● What this task involves
Your task is to repeat the data exactly, every line of it.

Saved data entries

--

tetragonal Sr2Ir3PtGe4 (P-4m2) by ML-DFT (r2SCAN) → reflectance (650 nm) 62.5 %
orthorhombic KRb2Br2ClF3 (Pca21) by ML-hybrid DFT (HSE06) → estimated least direct gap 3.14 eV
Mn2InSi3P9 (Pnma) by ML-hybrid DFT (HSE06) → refractive index 3.67
tetragonal Ba2Na3B3 (I-4m2) by ML-DFT (r2SCAN) → cohesive energy 3.24 eV/atom
P4/nbm BaAl2Te4(100) on F-43m AlAs(110) by ML-r2SCAN+rVV10 with HSE06 band edges → conduction offset (film less substrate) -0.44 eV
tetragonal MnNi6Sn5Pt4 (I-42m) by ML-DFT (PBEsol) → net magnetic moment 0.041 μB per atom
orthorhombic LiInSiO4 (Pnma) by ML-r2SCAN shifted to the HSE06 gap → estimated onset above band gap 0.500 eV
trigonal Si3N4(10-10)/CsLaO2(10-14) (R-3m) interface by ML-r2SCAN+rVV10 → interface dipole 3.13 eV
tetragonal Ti2Zn4Cr6Co7 (P-4m2) by ML-DFT (r2SCAN) → reflectance (633 nm) 57.2 %
rhombohedral KSnS2 (R-3m), (10-14) facet by ML-DFT (r2SCAN) → tensile surface stress averaged over directions 0.70 N/m
CoSi3P4 (I-42m) by ML-r2SCAN shifted to the HSE06 gap → birefringence at long wavelengths 0.091
orthorhombic Bi2CdGeO6 (Pbcn), temperature: 300 K by ML-DFT (r2SCAN) → lattice thermal conductivity in 100 nm grains 0.98 W/(m K)
Sr15La2Ga6Au (P4/mmm) by ML-DFT (r2SCAN) → net magnetic moment 0.030 μB per atom
orthorhombic yttrium molybdate (Pba2), N substituting for O by ML-hybrid DFT (HSE06) (remark: further charges may be stable) → transition level below conduction band (0/-1) 2.72 eV
Ba2SnO4 (Imma), at 300 K by ML-DFT (r2SCAN) → four phonon percent of heat carrying phonons scattering 9.9
trigonal Ti4HfIn7 (P-3m1) by ML-DFT (r2SCAN) → elastic constant (C12) 61 GPa
orthorhombic Cs3AgSi4 (Pmmn), temperature: 300 K by ML-DFT (r2SCAN) → median free path (heat carriers) 11.6 nm
monoclinic Cu2GeSeTe2 (Cc) by ML-r2SCAN+rVV10 → net magnetic moment 0.000 μB per atom
tetragonal PdWNi6 (P4/mmm) by ML-DFT (r2SCAN) → magnetisation 0.052 T
La4Ag2B3 (Amm2) by ML-DFT (r2SCAN) → Young's modulus 56 GPa
hexagonal SrAs (P-62m), O substituting for As, in the growth regime where the defect forms most readily by ML-r2SCAN+rVV10 with HSE06 band edges (remark: further charges may be stable) → formation energy with Fermi level at valence band top (charge +1) 2.03 eV
orthorhombic Bi7Ge2O2 (Imm2) by ML-DFT (r2SCAN) → Poisson ratio 0.340
C4H3KRu2O4 (C2/c) by ML-r2SCAN+rVV10 shifted to the HSE06 gap → birefringence at long wavelengths 0.179
monoclinic Ba3Mg5InPd3Pt7 (C2/m) by ML-DFT (r2SCAN) → states at the Fermi level 0.320 per eV per atom
rhombohedral C8H2Mn2O6 (R-3) by ML-hybrid DFT (HSE06) → estimated least direct gap with spin-orbit coupling 3.09 eV
tetragonal YAg2Sn2 (P4/nmm) by ML-DFT (r2SCAN) → reflectance (633 nm) 57.9 %
NaPr2OsO6 (P21/c), (11-3) surface by ML-DFT (r2SCAN) → filled surface states above valence top 0.417 eV
triclinic Bi6Ti3WO18 (P1) by ML-hybrid DFT (HSE06) → estimated least direct gap 3.70 eV
Ba6Sr2Mo3O9F20 (Cmcm) by ML-DFT (r2SCAN) → net magnetic moment 0.000 μB per atom
rhombohedral La3Ti4Zn (R-3m) by ML-DFT (r2SCAN) → states at Fermi level 0.93 per eV per atom
rhombohedral yttrium formate (R-3c) by ML-r2SCAN+rVV10 → electron mass (in the ab plane) 1.93 m_e
Y11SiTe7P3 (Imm2) by ML-r2SCAN+rVV10 → density 5.60 g/cm³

--

● Result for this task
tetragonal Sr2Ir3PtGe4 (P-4m2) by ML-DFT (r2SCAN) → reflectance (650 nm) 62.5 %
orthorhombic KRb2Br2ClF3 (Pca21) by ML-hybrid DFT (HSE06) → estimated least direct gap 3.14 eV
Mn2InSi3P9 (Pnma) by ML-hybrid DFT (HSE06) → refractive index 3.67
tetragonal Ba2Na3B3 (I-4m2) by ML-DFT (r2SCAN) → cohesive energy 3.24 eV/atom
P4/nbm BaAl2Te4(100) on F-43m AlAs(110) by ML-r2SCAN+rVV10 with HSE06 band edges → conduction offset (film less substrate) -0.44 eV
tetragonal MnNi6Sn5Pt4 (I-42m) by ML-DFT (PBEsol) → net magnetic moment 0.041 μB per atom
orthorhombic LiInSiO4 (Pnma) by ML-r2SCAN shifted to the HSE06 gap → estimated onset above band gap 0.500 eV
trigonal Si3N4(10-10)/CsLaO2(10-14) (R-3m) interface by ML-r2SCAN+rVV10 → interface dipole 3.13 eV
tetragonal Ti2Zn4Cr6Co7 (P-4m2) by ML-DFT (r2SCAN) → reflectance (633 nm) 57.2 %
rhombohedral KSnS2 (R-3m), (10-14) facet by ML-DFT (r2SCAN) → tensile surface stress averaged over directions 0.70 N/m
CoSi3P4 (I-42m) by ML-r2SCAN shifted to the HSE06 gap → birefringence at long wavelengths 0.091
orthorhombic Bi2CdGeO6 (Pbcn), temperature: 300 K by ML-DFT (r2SCAN) → lattice thermal conductivity in 100 nm grains 0.98 W/(m K)
Sr15La2Ga6Au (P4/mmm) by ML-DFT (r2SCAN) → net magnetic moment 0.030 μB per atom
orthorhombic yttrium molybdate (Pba2), N substituting for O by ML-hybrid DFT (HSE06) (remark: further charges may be stable) → transition level below conduction band (0/-1) 2.72 eV
Ba2SnO4 (Imma), at 300 K by ML-DFT (r2SCAN) → four phonon percent of heat carrying phonons scattering 9.9
trigonal Ti4HfIn7 (P-3m1) by ML-DFT (r2SCAN) → elastic constant (C12) 61 GPa
orthorhombic Cs3AgSi4 (Pmmn), temperature: 300 K by ML-DFT (r2SCAN) → median free path (heat carriers) 11.6 nm
monoclinic Cu2GeSeTe2 (Cc) by ML-r2SCAN+rVV10 → net magnetic moment 0.000 μB per atom
tetragonal PdWNi6 (P4/mmm) by ML-DFT (r2SCAN) → magnetisation 0.052 T
La4Ag2B3 (Amm2) by ML-DFT (r2SCAN) → Young's modulus 56 GPa
hexagonal SrAs (P-62m), O substituting for As, in the growth regime where the defect forms most readily by ML-r2SCAN+rVV10 with HSE06 band edges (remark: further charges may be stable) → formation energy with Fermi level at valence band top (charge +1) 2.03 eV
orthorhombic Bi7Ge2O2 (Imm2) by ML-DFT (r2SCAN) → Poisson ratio 0.340
C4H3KRu2O4 (C2/c) by ML-r2SCAN+rVV10 shifted to the HSE06 gap → birefringence at long wavelengths 0.179
monoclinic Ba3Mg5InPd3Pt7 (C2/m) by ML-DFT (r2SCAN) → states at the Fermi level 0.320 per eV per atom
rhombohedral C8H2Mn2O6 (R-3) by ML-hybrid DFT (HSE06) → estimated least direct gap with spin-orbit coupling 3.09 eV
tetragonal YAg2Sn2 (P4/nmm) by ML-DFT (r2SCAN) → reflectance (633 nm) 57.9 %
NaPr2OsO6 (P21/c), (11-3) surface by ML-DFT (r2SCAN) → filled surface states above valence top 0.417 eV
triclinic Bi6Ti3WO18 (P1) by ML-hybrid DFT (HSE06) → estimated least direct gap 3.70 eV
Ba6Sr2Mo3O9F20 (Cmcm) by ML-DFT (r2SCAN) → net magnetic moment 0.000 μB per atom
rhombohedral La3Ti4Zn (R-3m) by ML-DFT (r2SCAN) → states at Fermi level 0.93 per eV per atom
rhombohedral yttrium formate (R-3c) by ML-r2SCAN+rVV10 → electron mass (in the ab plane) 1.93 m_e
Y11SiTe7P3 (Imm2) by ML-r2SCAN+rVV10 → density 5.60 g/cm³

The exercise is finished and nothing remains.